* [WORK TASK]: Return the full listing below, unchanged.
--- START ---
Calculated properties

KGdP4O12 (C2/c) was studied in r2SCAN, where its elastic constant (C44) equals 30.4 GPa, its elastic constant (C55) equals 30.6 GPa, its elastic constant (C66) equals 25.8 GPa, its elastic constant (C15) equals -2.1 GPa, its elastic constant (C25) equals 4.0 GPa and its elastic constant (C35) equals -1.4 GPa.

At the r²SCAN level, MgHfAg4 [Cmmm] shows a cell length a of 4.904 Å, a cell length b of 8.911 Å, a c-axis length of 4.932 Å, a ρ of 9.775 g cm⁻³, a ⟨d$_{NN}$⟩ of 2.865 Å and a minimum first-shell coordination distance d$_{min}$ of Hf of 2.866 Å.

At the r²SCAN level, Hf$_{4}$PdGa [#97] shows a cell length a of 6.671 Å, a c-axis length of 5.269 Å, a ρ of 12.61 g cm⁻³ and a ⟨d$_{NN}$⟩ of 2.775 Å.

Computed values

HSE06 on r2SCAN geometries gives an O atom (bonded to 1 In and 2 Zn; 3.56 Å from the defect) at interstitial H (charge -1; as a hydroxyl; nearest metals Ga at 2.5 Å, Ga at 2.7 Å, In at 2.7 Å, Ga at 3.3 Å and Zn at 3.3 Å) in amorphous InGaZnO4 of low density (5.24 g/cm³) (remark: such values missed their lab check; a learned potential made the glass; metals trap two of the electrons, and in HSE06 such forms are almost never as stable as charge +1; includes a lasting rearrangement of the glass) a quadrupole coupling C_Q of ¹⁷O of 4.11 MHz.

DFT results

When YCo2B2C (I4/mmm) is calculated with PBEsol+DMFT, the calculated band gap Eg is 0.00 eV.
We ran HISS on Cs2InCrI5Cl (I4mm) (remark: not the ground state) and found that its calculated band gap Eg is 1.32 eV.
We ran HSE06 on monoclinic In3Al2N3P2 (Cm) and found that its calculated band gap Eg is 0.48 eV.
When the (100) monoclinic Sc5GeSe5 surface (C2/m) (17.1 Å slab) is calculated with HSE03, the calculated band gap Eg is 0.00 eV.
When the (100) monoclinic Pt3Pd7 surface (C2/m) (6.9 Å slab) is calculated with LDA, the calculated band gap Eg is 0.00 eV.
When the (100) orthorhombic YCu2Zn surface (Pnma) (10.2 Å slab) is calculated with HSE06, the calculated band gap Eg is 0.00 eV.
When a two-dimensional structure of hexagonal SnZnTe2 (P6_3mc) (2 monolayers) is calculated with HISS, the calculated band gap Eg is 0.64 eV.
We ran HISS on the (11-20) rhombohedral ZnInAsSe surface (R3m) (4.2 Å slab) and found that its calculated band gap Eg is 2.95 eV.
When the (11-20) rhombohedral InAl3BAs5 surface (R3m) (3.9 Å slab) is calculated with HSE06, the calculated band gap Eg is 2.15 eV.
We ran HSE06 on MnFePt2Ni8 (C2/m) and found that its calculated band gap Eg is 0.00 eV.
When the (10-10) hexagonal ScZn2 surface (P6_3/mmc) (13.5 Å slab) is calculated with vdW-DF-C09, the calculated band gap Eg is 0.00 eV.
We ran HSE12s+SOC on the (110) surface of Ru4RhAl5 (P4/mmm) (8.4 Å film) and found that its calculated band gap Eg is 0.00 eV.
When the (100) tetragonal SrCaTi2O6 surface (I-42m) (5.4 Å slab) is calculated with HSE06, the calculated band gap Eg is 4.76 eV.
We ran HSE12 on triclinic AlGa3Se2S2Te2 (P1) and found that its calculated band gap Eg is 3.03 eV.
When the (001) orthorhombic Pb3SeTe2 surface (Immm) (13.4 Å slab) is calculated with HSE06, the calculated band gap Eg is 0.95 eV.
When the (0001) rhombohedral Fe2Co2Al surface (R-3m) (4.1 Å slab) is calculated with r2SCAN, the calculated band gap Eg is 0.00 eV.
--- END ---
* [SOLUTION BELOW]:
Calculated properties

KGdP4O12 (C2/c) was studied in r2SCAN, where its elastic constant (C44) equals 30.4 GPa, its elastic constant (C55) equals 30.6 GPa, its elastic constant (C66) equals 25.8 GPa, its elastic constant (C15) equals -2.1 GPa, its elastic constant (C25) equals 4.0 GPa and its elastic constant (C35) equals -1.4 GPa.

At the r²SCAN level, MgHfAg4 [Cmmm] shows a cell length a of 4.904 Å, a cell length b of 8.911 Å, a c-axis length of 4.932 Å, a ρ of 9.775 g cm⁻³, a ⟨d$_{NN}$⟩ of 2.865 Å and a minimum first-shell coordination distance d$_{min}$ of Hf of 2.866 Å.

At the r²SCAN level, Hf$_{4}$PdGa [#97] shows a cell length a of 6.671 Å, a c-axis length of 5.269 Å, a ρ of 12.61 g cm⁻³ and a ⟨d$_{NN}$⟩ of 2.775 Å.

Computed values

HSE06 on r2SCAN geometries gives an O atom (bonded to 1 In and 2 Zn; 3.56 Å from the defect) at interstitial H (charge -1; as a hydroxyl; nearest metals Ga at 2.5 Å, Ga at 2.7 Å, In at 2.7 Å, Ga at 3.3 Å and Zn at 3.3 Å) in amorphous InGaZnO4 of low density (5.24 g/cm³) (remark: such values missed their lab check; a learned potential made the glass; metals trap two of the electrons, and in HSE06 such forms are almost never as stable as charge +1; includes a lasting rearrangement of the glass) a quadrupole coupling C_Q of ¹⁷O of 4.11 MHz.

DFT results

When YCo2B2C (I4/mmm) is calculated with PBEsol+DMFT, the calculated band gap Eg is 0.00 eV.
We ran HISS on Cs2InCrI5Cl (I4mm) (remark: not the ground state) and found that its calculated band gap Eg is 1.32 eV.
We ran HSE06 on monoclinic In3Al2N3P2 (Cm) and found that its calculated band gap Eg is 0.48 eV.
When the (100) monoclinic Sc5GeSe5 surface (C2/m) (17.1 Å slab) is calculated with HSE03, the calculated band gap Eg is 0.00 eV.
When the (100) monoclinic Pt3Pd7 surface (C2/m) (6.9 Å slab) is calculated with LDA, the calculated band gap Eg is 0.00 eV.
When the (100) orthorhombic YCu2Zn surface (Pnma) (10.2 Å slab) is calculated with HSE06, the calculated band gap Eg is 0.00 eV.
When a two-dimensional structure of hexagonal SnZnTe2 (P6_3mc) (2 monolayers) is calculated with HISS, the calculated band gap Eg is 0.64 eV.
We ran HISS on the (11-20) rhombohedral ZnInAsSe surface (R3m) (4.2 Å slab) and found that its calculated band gap Eg is 2.95 eV.
When the (11-20) rhombohedral InAl3BAs5 surface (R3m) (3.9 Å slab) is calculated with HSE06, the calculated band gap Eg is 2.15 eV.
We ran HSE06 on MnFePt2Ni8 (C2/m) and found that its calculated band gap Eg is 0.00 eV.
When the (10-10) hexagonal ScZn2 surface (P6_3/mmc) (13.5 Å slab) is calculated with vdW-DF-C09, the calculated band gap Eg is 0.00 eV.
We ran HSE12s+SOC on the (110) surface of Ru4RhAl5 (P4/mmm) (8.4 Å film) and found that its calculated band gap Eg is 0.00 eV.
When the (100) tetragonal SrCaTi2O6 surface (I-42m) (5.4 Å slab) is calculated with HSE06, the calculated band gap Eg is 4.76 eV.
We ran HSE12 on triclinic AlGa3Se2S2Te2 (P1) and found that its calculated band gap Eg is 3.03 eV.
When the (001) orthorhombic Pb3SeTe2 surface (Immm) (13.4 Å slab) is calculated with HSE06, the calculated band gap Eg is 0.95 eV.
When the (0001) rhombohedral Fe2Co2Al surface (R-3m) (4.1 Å slab) is calculated with r2SCAN, the calculated band gap Eg is 0.00 eV.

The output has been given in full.